• WHAT IS BEING ASKED: Look in the material below for the line with "amorphous gallium zinc" and the line with "surface step CH3I(ads)", then set down exactly those two lines and all lines between, nothing more.
+===+
Formula  Space group  System  Functional  Remark  Result
amorphous InGaZnO4 (cooled at 3 K/ps)  -  O atom (bonded to 1 In and 2 Ga; 3.08 Å from the defect) at an O vacancy holding one H (charge -1; as H on metal; the missing O was bonded to 3 In; nearest metals In at 1.6 Å, In at 2.1 Å, In at 2.2 Å, Ga at 2.9 Å and Ga at 3.5 Å)  LAK on r2SCAN geometries  such values missed their lab check; a learned potential made the glass; metals trap two of the electrons, and in HSE06 such forms are almost never as stable as charge +1  ¹⁷O quadrupole coupling C_Q (eQV_zz/h) 2.09 MHz
amorphous In-Ga-Zn-O (In:Ga:Zn = 4:2:3)  -  O atom (bonded to 1 In, 1 Ga and 1 Zn at 1.81 to 2.14 Å), defect-free, quenched sample 4  r2SCAN meta-GGA  such values missed their lab check; a learned potential made the glass  ¹⁷O quadrupole coupling C_Q (eQV_zz/h) 4.45 MHz; quadrupole asymmetry parameter η 0.72
Si  Fd-3m, no. 227  Co interstitial at the interstitial-type Frank partial dislocation, Burgers vector 1/3⟨111⟩, line along ⟨110⟩, fault plane (111), core structure: 5/7 ring, with every atom fourfold, one defect per 15.4 Å of line  r2SCAN meta-GGA  this method missed its lab check  defect–dislocation binding energy at EF = EV + 0.16 eV, positive for attraction 0.61 eV; defect–dislocation binding energy at EF = EV + 0.42 eV, positive for attraction 0.87 eV
amorphous gallium zinc oxide with an atomic Ga:Zn ratio of 5:1  -  Ga atom (bonded to 4 O at 1.80 to 1.92 Å), defect-free, quenched sample 1  r2SCAN meta-GGA  such values missed their lab check; a learned potential made the glass  ⁷¹Ga QCC (C_Q) 16.6 MHz; quadrupole asymmetry parameter η 0.66
K–Ti pair (neutral atoms, isolated)  -  lowest electronic state found, head-on collision, by centre-of-mass energy  scalar-relativistic LDA  not checked against measurements  minimum internuclear distance at a collision energy of 1000 eV 0.4773 Å; minimum internuclear distance at a collision energy of 3000 eV 0.3152 Å
surface step CH3I(ads) → CH3(ads) + I(ads) on CsCl-structured RuSi(110) with mixed Ru/Si termination  -  -  optB88-vdW//rev-vdW-DF2  the same calculation in rev-vdW-DF2 missed its lab check  activation energy from the adsorbed reactant 0.87 eV; transition-state energy relative to the gas-phase reactant 0.03 eV
gaseous WCl5(NH2)⁺  -  doublet, cation of: amidopentachlorotungsten  ωB97X-D3(BJ)  -  minimum center–ligand bond length r(W–Cl) 2.184 Å; largest W–Cl separation between centre and ligand 2.252 Å; r(W-N) 2.224 Å; minimum bond angle θ(Cl–W–Cl) 89 degrees; maximum Cl-W-Cl angle 165 degrees; minimum Cl-W-N angle 80 degrees
(0001) surface of β-Si3N4 with 6.0 OH and 6.0 NH groups per square nanometre  -  reaction Ru(tmm)(CO)3 → Ru(tmm)(CO)2* + CO (Ru(tmm)(CO)3 = tricarbonyl(trimethylenemethane)ruthenium) at a full inhibitor layer of (dimethylamino)trimethylsilane (bound by SiMe3(NMe2) + H* → SiC3H9* + C2H7N; 2.0 per nm²), less one molecule per cell,, 1.50 nm² cell  r2SCAN+rVV10  not checked against measurements; the slab has a lower form  reaction energy from the separated reactants to the adsorbed products 0.60 eV; reaction energy between isolated reactants and isolated products 0.77 eV
w-Al0.67Sc0.33N:B with B at 8.33% of cation sites  -  (0001) film at -1% biaxial strain, one quasi-random Al28Sc16B4N48 cell, uniform polarization reversal through the layered hexagonal structure  DFT-LDA  not checked against measurements  transition-state energy for polarization switching, relative to the initial polar state 197.0 meV per formula unit; ΔE between final and initial polarization states, E_final − E_initial, with dopants kept on their original sites 17.6 meV per formula unit
h-BN  P63/mmc, no. 194  Zn dopant on a B site  r2SCAN+rVV10  the spin is unsure  number of unpaired electrons per defect of charge +1 2; number of unpaired electrons per defect of charge 0 1; number of unpaired electrons per defect of charge -1 0.0
α-Al2O3  R-3c, no. 167  N dopant on an O site, charge +3, C1 symmetry, atom: the defect's N, with 2 O and 3 Al as neighbours  r2SCAN meta-GGA  the structure may be metastable in r2SCAN  ωE (stiffest axis, all other atoms clamped) 756 1/cm; Einstein-oscillator wavenumber ν̃_E for one atom vibrating along its second-stiffest axis in an otherwise rigid lattice 615 1/cm; single-atom vibrational frequency in the softest direction with all other atoms frozen 586 1/cm
non-crystalline HfO2 carrying 6.7 OH per nm² of surface  -  S atom (bonded to H and C, and to Hf of the surface) of intact adsorbed EtSH, coverage 0.84 per nm²  PBEsol ΔSCF on r2SCAN+rVV10 geometries  not checked against measurements; one small patch, and a learned potential made the glass  S 2p3/2 binding energy shift vs. S bound to H and C in gaseous EtSH -0.97 eV
Al-doped HfO2/SiO2 gate stack on Si(001)  -  Hf atom (bonded to 5 O at 1.99 to 2.14 Å; 2.6 Å into the amorphous HfO2 from the SiO2/HfO2 interface nearest the channel's lower face) in a stack  HSE06 ΔSCF  atoms' shifts narrowly missed their lab check; one small model of the interface; a final state kept from drawing electrons into an empty level; the frozen core made Hf's shifts 21% too large in test molecules  Hf 4f chemical shift from the average binding energy in the bulk-like region of the amorphous HfO2 -0.10 eV
a single Cu adatom on Co(0001) with In in a quarter of its top layer  -  -  r2SCAN+rVV10  not checked against measurements; the added element's arrangement is assumed  surface migration energy by the hopping mechanism, easiest direction 0.531 eV
amorphous In-Ga-Zn-O (In:Ga:Zn = 1:3:6)  -  O atom (bonded to 1 Ga and 3 Zn; 3.94 Å from the defect) at interstitial H (charge -1; as a hydroxyl; nearest metals Zn at 2.4 Å, Zn at 2.5 Å, Zn at 2.6 Å, Ga at 2.6 Å and Zn at 3.0 Å)  HSE06 on r2SCAN geometries  such values missed their lab check; a learned potential made the glass; metals trap two of the electrons, and in HSE06 such forms are almost never as stable as charge +1; includes a lasting rearrangement of the glass  ¹⁷O quadrupole coupling C_Q (eQV_zz/h) 1.71 MHz
Sn-doped monoclinic Hf0.5Zr0.5O2 (P21/c) with 18.8% of cation sites substituted  -  stress-free, one quasi-random Hf13Zr13Sn6O64 cell  r2SCAN+rVV10  not checked against measurements  pseudocubic short-axis length 5.123 Å; intermediate pseudocubic lattice constant 5.149 Å; long-axis lattice parameter of the pseudocubic cell 5.340 Å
+===+
• SOLVED PROBLEM:
amorphous gallium zinc oxide with an atomic Ga:Zn ratio of 5:1  -  Ga atom (bonded to 4 O at 1.80 to 1.92 Å), defect-free, quenched sample 1  r2SCAN meta-GGA  such values missed their lab check; a learned potential made the glass  ⁷¹Ga QCC (C_Q) 16.6 MHz; quadrupole asymmetry parameter η 0.66
K–Ti pair (neutral atoms, isolated)  -  lowest electronic state found, head-on collision, by centre-of-mass energy  scalar-relativistic LDA  not checked against measurements  minimum internuclear distance at a collision energy of 1000 eV 0.4773 Å; minimum internuclear distance at a collision energy of 3000 eV 0.3152 Å
surface step CH3I(ads) → CH3(ads) + I(ads) on CsCl-structured RuSi(110) with mixed Ru/Si termination  -  -  optB88-vdW//rev-vdW-DF2  the same calculation in rev-vdW-DF2 missed its lab check  activation energy from the adsorbed reactant 0.87 eV; transition-state energy relative to the gas-phase reactant 0.03 eV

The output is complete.